▶ **Exercise instructions**
Each entry has to be reproduced in full, exactly as given.

▶ **Records for the task**
▶

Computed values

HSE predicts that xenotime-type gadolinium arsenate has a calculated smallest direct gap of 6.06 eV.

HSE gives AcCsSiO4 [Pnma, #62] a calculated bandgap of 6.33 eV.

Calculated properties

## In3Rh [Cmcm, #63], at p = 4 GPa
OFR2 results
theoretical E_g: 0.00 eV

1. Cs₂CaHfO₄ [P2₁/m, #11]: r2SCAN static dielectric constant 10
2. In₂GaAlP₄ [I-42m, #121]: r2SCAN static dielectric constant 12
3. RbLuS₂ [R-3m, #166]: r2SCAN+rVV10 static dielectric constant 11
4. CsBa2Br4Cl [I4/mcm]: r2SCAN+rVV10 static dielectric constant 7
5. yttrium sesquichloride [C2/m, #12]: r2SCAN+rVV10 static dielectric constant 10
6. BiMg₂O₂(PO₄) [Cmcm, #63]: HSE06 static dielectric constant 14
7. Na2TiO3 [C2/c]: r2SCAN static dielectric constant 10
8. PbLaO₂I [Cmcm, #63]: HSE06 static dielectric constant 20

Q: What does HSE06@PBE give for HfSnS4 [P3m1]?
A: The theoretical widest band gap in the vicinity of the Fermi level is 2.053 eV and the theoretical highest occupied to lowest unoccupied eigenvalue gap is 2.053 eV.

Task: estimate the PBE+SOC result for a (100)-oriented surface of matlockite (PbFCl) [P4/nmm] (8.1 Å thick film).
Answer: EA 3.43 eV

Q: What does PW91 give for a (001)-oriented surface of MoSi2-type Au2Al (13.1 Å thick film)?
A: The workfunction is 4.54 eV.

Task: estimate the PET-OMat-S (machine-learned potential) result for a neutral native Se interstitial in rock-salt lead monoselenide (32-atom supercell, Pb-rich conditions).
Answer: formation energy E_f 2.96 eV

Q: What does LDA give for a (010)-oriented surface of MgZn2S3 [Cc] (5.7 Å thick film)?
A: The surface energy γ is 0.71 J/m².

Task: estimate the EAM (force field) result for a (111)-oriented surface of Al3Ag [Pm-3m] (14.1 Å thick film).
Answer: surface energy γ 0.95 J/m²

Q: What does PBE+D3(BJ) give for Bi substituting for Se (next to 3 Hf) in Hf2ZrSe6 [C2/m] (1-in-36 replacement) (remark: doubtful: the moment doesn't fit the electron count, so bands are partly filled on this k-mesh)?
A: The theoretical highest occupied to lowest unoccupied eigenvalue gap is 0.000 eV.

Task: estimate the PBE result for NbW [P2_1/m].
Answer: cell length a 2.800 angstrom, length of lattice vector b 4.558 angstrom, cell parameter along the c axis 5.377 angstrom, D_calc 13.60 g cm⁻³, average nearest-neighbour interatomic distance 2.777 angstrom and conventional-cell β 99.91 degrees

◀

▶ **Task answer**
Computed values

HSE predicts that xenotime-type gadolinium arsenate has a calculated smallest direct gap of 6.06 eV.

HSE gives AcCsSiO4 [Pnma, #62] a calculated bandgap of 6.33 eV.

Calculated properties

## In3Rh [Cmcm, #63], at p = 4 GPa
OFR2 results
theoretical E_g: 0.00 eV

1. Cs₂CaHfO₄ [P2₁/m, #11]: r2SCAN static dielectric constant 10
2. In₂GaAlP₄ [I-42m, #121]: r2SCAN static dielectric constant 12
3. RbLuS₂ [R-3m, #166]: r2SCAN+rVV10 static dielectric constant 11
4. CsBa2Br4Cl [I4/mcm]: r2SCAN+rVV10 static dielectric constant 7
5. yttrium sesquichloride [C2/m, #12]: r2SCAN+rVV10 static dielectric constant 10
6. BiMg₂O₂(PO₄) [Cmcm, #63]: HSE06 static dielectric constant 14
7. Na2TiO3 [C2/c]: r2SCAN static dielectric constant 10
8. PbLaO₂I [Cmcm, #63]: HSE06 static dielectric constant 20

Q: What does HSE06@PBE give for HfSnS4 [P3m1]?
A: The theoretical widest band gap in the vicinity of the Fermi level is 2.053 eV and the theoretical highest occupied to lowest unoccupied eigenvalue gap is 2.053 eV.

Task: estimate the PBE+SOC result for a (100)-oriented surface of matlockite (PbFCl) [P4/nmm] (8.1 Å thick film).
Answer: EA 3.43 eV

Q: What does PW91 give for a (001)-oriented surface of MoSi2-type Au2Al (13.1 Å thick film)?
A: The workfunction is 4.54 eV.

Task: estimate the PET-OMat-S (machine-learned potential) result for a neutral native Se interstitial in rock-salt lead monoselenide (32-atom supercell, Pb-rich conditions).
Answer: formation energy E_f 2.96 eV

Q: What does LDA give for a (010)-oriented surface of MgZn2S3 [Cc] (5.7 Å thick film)?
A: The surface energy γ is 0.71 J/m².

Task: estimate the EAM (force field) result for a (111)-oriented surface of Al3Ag [Pm-3m] (14.1 Å thick film).
Answer: surface energy γ 0.95 J/m²

Q: What does PBE+D3(BJ) give for Bi substituting for Se (next to 3 Hf) in Hf2ZrSe6 [C2/m] (1-in-36 replacement) (remark: doubtful: the moment doesn't fit the electron count, so bands are partly filled on this k-mesh)?
A: The theoretical highest occupied to lowest unoccupied eigenvalue gap is 0.000 eV.

Task: estimate the PBE result for NbW [P2_1/m].
Answer: cell length a 2.800 angstrom, length of lattice vector b 4.558 angstrom, cell parameter along the c axis 5.377 angstrom, D_calc 13.60 g cm⁻³, average nearest-neighbour interatomic distance 2.777 angstrom and conventional-cell β 99.91 degrees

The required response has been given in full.